Task prompt: Copy out every line holding the string "that" from the records below.
---------- Study material ----------
| Formula | Symmetry | System | Theory | Remark | Result |
|---|---|---|---|---|---|
| Al | Fm-3m | free-standing 0.8 nm thick (100) film, 4 atomic layers, 300 K, current along [011] | DFT-r2SCAN | not checked against measurements | conductance per unit width in the ballistic limit 15.2 G₀/nm; area-normalized ballistic conductance 1.48 ×10¹⁵ S/m²; ballistic conductance per unit area normalised by its bulk value 1.08; electrical conductivity normalized to the bulk value for the same constant relaxation time 1.01 |
| the gas-phase abstraction SiH3N(CH3)2 + NH2 → SiH2N(CH3)2 + NH3 | - | - | PW6B95-D3(BJ)//ωB97X-D3(BJ) | - | enthalpy change from reactants to products at 298 K -80.1 kJ/mol |
| LuNiAl2 | Cmcm | r2SCAN structure, axes a < c < b | r²SCAN + Boltzmann transport with a constant mean free path | this method missed its lab check; so anisotropic that a polycrystal's value can lie far from the mean | Hall carrier concentration nH at 295 K (from the magnitude of the mean RH) 2.24 ×10²² cm⁻³; Hall mobility at 295 K normalized to a 1 nm mean free path 1.67 cm2/V·s |
| Si0.5Ge0.5(100)-(2×1), with one H on each dimer atom | - | O atom (bonded to 2 O) of intact adsorbed O3, coverage 0.82 per nm² | r²SCAN ΔSCF on r²SCAN+rVV10 geometries | one random arrangement of the alloy; at best metastable, as a reacted form is lower; a bond of the surface opens; less sure, as electrons probably drifted into a level that the hole pulls down | O 1s core-level binding energy (CLBE, from the surface's pre-adsorption vacuum level, aligned to one measured peak) 538.24 eV |
| oxidative-addition intermediate in the homogeneous gas reaction between RhCl(CO)2 and SiH4 that produces RhH(SiH3)Cl(CO)2 | - | singlet, with both the reactant and the product bonds | PBE0-D3(BJ)//ωB97X-D3(BJ) | not checked against measurements | H(298 K) − ΣH(free reactants, 298 K) -75.8 kJ/mol |
| amorphous InGaZnO4 (cooled at 3 K/ps) | - | O atom (bonded to 3 Ga; 2.48 Å from the defect) at interstitial H (charge -1; as H on metal; nearest metals Zn at 1.6 Å, Ga at 2.0 Å, Zn at 2.2 Å, Zn at 2.8 Å and Ga at 2.9 Å) | DFT-r2SCAN | not checked against measurements; a learned potential made the glass; usually not the lowest form at this charge; without the cell's charged background, about 0.2 eV higher per unit of positive charge; with the core hole its sign may differ | ΔEB(O 1s, initial state) with respect to the pristine-film O average 0.81 eV; defect-induced initial-state shift in the O 1s binding energy of the same atom -0.19 eV |
| gas-phase dissociation disilazane⁺ → SiH3NH + SiH3⁺ | - | - | ωB97M-V//ωB97X-D3(BJ) | not checked against measurements | dissociation energy at 0 K 3.38 eV |
| reaction of [Si(OH)4] with C9H7NO in water to give [Si(C9H6NO)(OH)3] and H2O | - | ligand, in any protonation state: 8-hydroxyquinolinate | PBE0-D3(BJ)/SMD//B3LYP-D4 with 12 explicit outer waters | not checked against measurements, and ωB97M-V/SMD's mean absolute error on binding constants is 1.8 log units | log10 equilibrium constant (25 °C) -3.4 |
----------
The completed task:
| LuNiAl2 | Cmcm | r2SCAN structure, axes a < c < b | r²SCAN + Boltzmann transport with a constant mean free path | this method missed its lab check; so anisotropic that a polycrystal's value can lie far from the mean | Hall carrier concentration nH at 295 K (from the magnitude of the mean RH) 2.24 ×10²² cm⁻³; Hall mobility at 295 K normalized to a 1 nm mean free path 1.67 cm2/V·s |
| Si0.5Ge0.5(100)-(2×1), with one H on each dimer atom | - | O atom (bonded to 2 O) of intact adsorbed O3, coverage 0.82 per nm² | r²SCAN ΔSCF on r²SCAN+rVV10 geometries | one random arrangement of the alloy; at best metastable, as a reacted form is lower; a bond of the surface opens; less sure, as electrons probably drifted into a level that the hole pulls down | O 1s core-level binding energy (CLBE, from the surface's pre-adsorption vacuum level, aligned to one measured peak) 538.24 eV |
| oxidative-addition intermediate in the homogeneous gas reaction between RhCl(CO)2 and SiH4 that produces RhH(SiH3)Cl(CO)2 | - | singlet, with both the reactant and the product bonds | PBE0-D3(BJ)//ωB97X-D3(BJ) | not checked against measurements | H(298 K) − ΣH(free reactants, 298 K) -75.8 kJ/mol |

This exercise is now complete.